What this task involves: From the first line of the records through the line containing "We ran PET-OMAD-S", retype every line exactly and nothing else.

Records for this task:
##############################

Computed values

When C substituting for B in BaIr2BP (I4mm) (1 in 5) is calculated with DFT (PBEsol), the energy of substitution is 1.8 eV.

We ran r2SCAN+rVV10 on the S_P defect in In6PAs2Sb3 (P3m1) (on 1 of 4 sublattice sites) and found that its energy of substitution is -0.4 eV.

We ran PET-OMAD-S (machine-learned potential) on the Pb_Ag defect (site 1 of 2) in Ag2CuAsS4 (I-4) (on 1 of 8 sublattice sites) and found that its energy of substitution is 0.2 eV.

We ran DFT (r2SCAN) on Ti substituting for La (site 2 of 2) in La2YScO6 (R3) (1 in 6) and found that its energy of substitution is 1.3 eV.

We ran vdW-DF-cx on the Cl_O defect (2-fold site) in KLiSO4 (P63) (on 1 of 24 sublattice sites) (remark: doubtful: it includes the strain energy of another functional's geometry) and found that its energy of substitution is 2.9 eV.

We ran PET-MAD-S 1.6 (machine-learned potential) on the In_Sn defect in Ca6Sn2NS (Fm-3m) (on 1 of 8 sublattice sites) and found that its energy of substitution is 0.9 eV.

We ran MACE-MPA-0 (machine-learned potential) on the Si_Ga defect in Ag2GaAlO4 (I-4) (on 1 of 4 sublattice sites) and found that its energy of substitution is -3.0 eV.

We ran r2SCAN+rVV10 on Mn substituting for Sc (site 2 of 3) in Sc3InN4 (Pmmn) (1 in 12) and found that its energy of substitution is 3.8 eV.

When the Cl_S defect (site 1 of 4) in SnMoS2Se2 (P1) (on 1 of 12 sublattice sites) is calculated with hybrid DFT (HSE06) (remark: doubtful: it includes the strain energy of another functional's geometry), the energy of substitution is -1.1 eV.

When the Li_Ag defect in Ba2AgZn4Al3 (P-4m2) (on 1 of 4 sublattice sites) is calculated with DFT (r2SCAN), the energy of substitution is 0.0 eV.

When Fe substituting for Cu (4-fold site) in Sr3Cu9Al2 (C2/m) (1 in 18) is calculated with PET-OMat-S (machine-learned potential), the energy of substitution is 0.9 eV.

We ran DFT (r2SCAN) on the Bi_Si defect (site 2 of 2) in ScSi2NbO8 (I-4) (on 1 of 4 sublattice sites) and found that its energy of substitution is 7.1 eV.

##############################

Task solution:
Computed values

When C substituting for B in BaIr2BP (I4mm) (1 in 5) is calculated with DFT (PBEsol), the energy of substitution is 1.8 eV.

We ran r2SCAN+rVV10 on the S_P defect in In6PAs2Sb3 (P3m1) (on 1 of 4 sublattice sites) and found that its energy of substitution is -0.4 eV.

We ran PET-OMAD-S (machine-learned potential) on the Pb_Ag defect (site 1 of 2) in Ag2CuAsS4 (I-4) (on 1 of 8 sublattice sites) and found that its energy of substitution is 0.2 eV.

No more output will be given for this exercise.